**About this exercise:**
Return the line that contains "At the TM level, HfSc2PdCu2Zn3" plus every line after it to the end of the entries below, exactly as given, and stop there.

**Raw data:**
________

First-principles data

According to PBEsol, CsKGe$_2$Bi$_2$ (P3m1, no. 156) has an elastic constant C$_{44}$ of 13.87 GPa, a ν$_H$ of 0.261, a v$_L$ (polycrystal) of 2.753 km/s, a speed of sound (shear waves, polycrystal) of 1.566 km/s and a θ$_D$ from elastic constants of 157.9 K.
At the TASK level, bismuth(III) phosphate (BiPO$_4$) (I4$_1$/a, no. 88) shows a theoretical direct band gap of 5.274 eV.
At the TM level, Cr$_2$YSi$_2$ (I4/mmm, no. 139) shows an atomic volume of 15.9 Å³/atom.
At the PBEsol level, PtMg$_2$O$_4$ (Cmmm, no. 65) (remark: doubtful) shows an electron effective mass of 0.75 m0.
At the SevenNet-0 (machine-learned potential) level, ZnPd$_4$La (F-43m, no. 216) shows an atomic volume of 18.5 Å³/atom.
At the PBEsol+D3 level, Rb$_2$SBr$_4$ (I4/mmm, no. 139) (applied [100]–[001] shear of +4.5%) (remark: doubtful) shows a hole conductivity effective mass (directional harmonic mean) of 4.393 m0.
At the PBEsol level, Ca8Ir (Fm-3m) shows a bulk elastic modulus of 20 GPa.
According to r2SCAN, Sc2GeTe4 (Fd-3m) has an atomic volume of 32.4 Å³/atom.
At the r2SCAN level, rock-salt hafnium monocarbide shows a DOS near E$_F$ (about ±0.2 eV) of 0.117 states/eV per atom.
According to HSE06+D3(BJ), VHf$_2$Se$_4$Te$_2$ (C2/m, no. 12) (at 1.5 gigapascals) has a theoretical band gap of 0.00 eV.
According to SevenNet-0 (machine-learned potential), Zn$_7$Ni (Fm-3m, no. 225) has a shear modulus (VRH average) of 9.29 GPa, an isotropic Young's modulus in the Voigt–Reuss–Hill (VRH) scheme of 27.03 GPa, an elastic constant C$_{11}$ of 117.5 GPa, an elastic constant C$_{12}$ of 90.65 GPa, an elastic constant C$_{44}$ of 7.22 GPa and a ν$_H$ of 0.455.
At the PET-OMAD-S (machine-learned potential) level, CdZn$_2$Y$_2$ (P4/mbm, no. 127) shows a shear modulus (VRH average) of 28.42 GPa, an isotropic Young's modulus in the Voigt–Reuss–Hill (VRH) scheme of 74.35 GPa, an elastic constant C$_{11}$ of 97.83 GPa, an elastic constant C$_{12}$ of 34.46 GPa, an elastic constant C$_{13}$ of 58.49 GPa and an elastic constant C$_{33}$ of 84.84 GPa.
According to PBEsol, RuMg$_2$H$_6$ (Fm-3m, no. 225) (at 3 gigapascals) has an electron effective mass of 0.69 m0.
According to HSEsol, Nb$_2$ScYSi$_2$ (Ima2, no. 46) has a DOS near E$_F$ (about ±0.4 eV) of 0.628 states/eV per atom.
At the SevenNet-l3i5 (machine-learned potential) level, InIrF$_6$ (R-3m, no. 166) (remark: without LO-TO splitting) shows a highest-frequency Γ mode without LO–TO splitting of 504 1/cm.
At the PBEsol+DMFT level, Pd$_4$RuFe$_3$Sc$_8$ (I4/mmm, no. 139) (at 12 gigapascals) shows a max. long-lived d moment (PM state) of 0.076 μ_B, a maximum instantaneous local moment of a d shell of 1.629 μ_B and a mass enhancement factor of 1.115.
At the TM level, HfSc2PdCu2Zn3 (Amm2) shows a theoretical band gap of 0.00 eV.
At the r2SCAN level, Sc2NiAlO6 (R3) shows a magnetization M of 0.10 μB per atom.
According to r2SCAN, Fe5Sn (P-3m1) has an atomic volume of 13.3 Å³/atom.
According to PET-OMat-S (machine-learned potential), InFeHf$_2$ (P4/mmm, no. 123) has a shear modulus (VRH average) of 34.43 GPa, an isotropic Young's modulus in the Voigt–Reuss–Hill (VRH) scheme of 93.28 GPa, an elastic constant C$_{11}$ of 202.5 GPa, an elastic constant C$_{12}$ of 60.85 GPa, an elastic constant C$_{13}$ of 80.46 GPa and an elastic constant C$_{33}$ of 129.2 GPa.
According to r2SCAN+SOC, Mo$_4$C$_3$ (R-3m, no. 166) has a formation energy from the elements of 0.00 eV atom⁻¹.
According to HSE06+D3(BJ), Mo$_2$NbZrS$_8$ (P-6m2, no. 187) has a formation energy from the elements of -1.17 eV atom⁻¹.
According to r2SCAN, CdCu$_4$Sc (F-43m, no. 216) has a D$_{calc}$ of 7.996 g/cc, a ⟨d$_{NN}$⟩ of 2.611 angstrom, a lattice parameter a of 6.992 angstrom and an average nearest-neighbor distance at the 16-coordinate Sc site of 2.931 angstrom.
At the r2SCAN level, triiron boride (Fe$_3$B) (Pnma, no. 62) ((010)-plane biaxial strain: +2%) shows a DOS near E$_F$ (about ±0.4 eV) of 0.508 states/eV per atom, a spin polarization near the Fermi level of -42.58 % and a maximum spin magnetic moment on a single atom of 2.808 μ_B.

________

**Response area:**
At the TM level, HfSc2PdCu2Zn3 (Amm2) shows a theoretical band gap of 0.00 eV.
At the r2SCAN level, Sc2NiAlO6 (R3) shows a magnetization M of 0.10 μB per atom.
According to r2SCAN, Fe5Sn (P-3m1) has an atomic volume of 13.3 Å³/atom.
According to PET-OMat-S (machine-learned potential), InFeHf$_2$ (P4/mmm, no. 123) has a shear modulus (VRH average) of 34.43 GPa, an isotropic Young's modulus in the Voigt–Reuss–Hill (VRH) scheme of 93.28 GPa, an elastic constant C$_{11}$ of 202.5 GPa, an elastic constant C$_{12}$ of 60.85 GPa, an elastic constant C$_{13}$ of 80.46 GPa and an elastic constant C$_{33}$ of 129.2 GPa.
According to r2SCAN+SOC, Mo$_4$C$_3$ (R-3m, no. 166) has a formation energy from the elements of 0.00 eV atom⁻¹.
According to HSE06+D3(BJ), Mo$_2$NbZrS$_8$ (P-6m2, no. 187) has a formation energy from the elements of -1.17 eV atom⁻¹.
According to r2SCAN, CdCu$_4$Sc (F-43m, no. 216) has a D$_{calc}$ of 7.996 g/cc, a ⟨d$_{NN}$⟩ of 2.611 angstrom, a lattice parameter a of 6.992 angstrom and an average nearest-neighbor distance at the 16-coordinate Sc site of 2.931 angstrom.
At the r2SCAN level, triiron boride (Fe$_3$B) (Pnma, no. 62) ((010)-plane biaxial strain: +2%) shows a DOS near E$_F$ (about ±0.4 eV) of 0.508 states/eV per atom, a spin polarization near the Fermi level of -42.58 % and a maximum spin magnetic moment on a single atom of 2.808 μ_B.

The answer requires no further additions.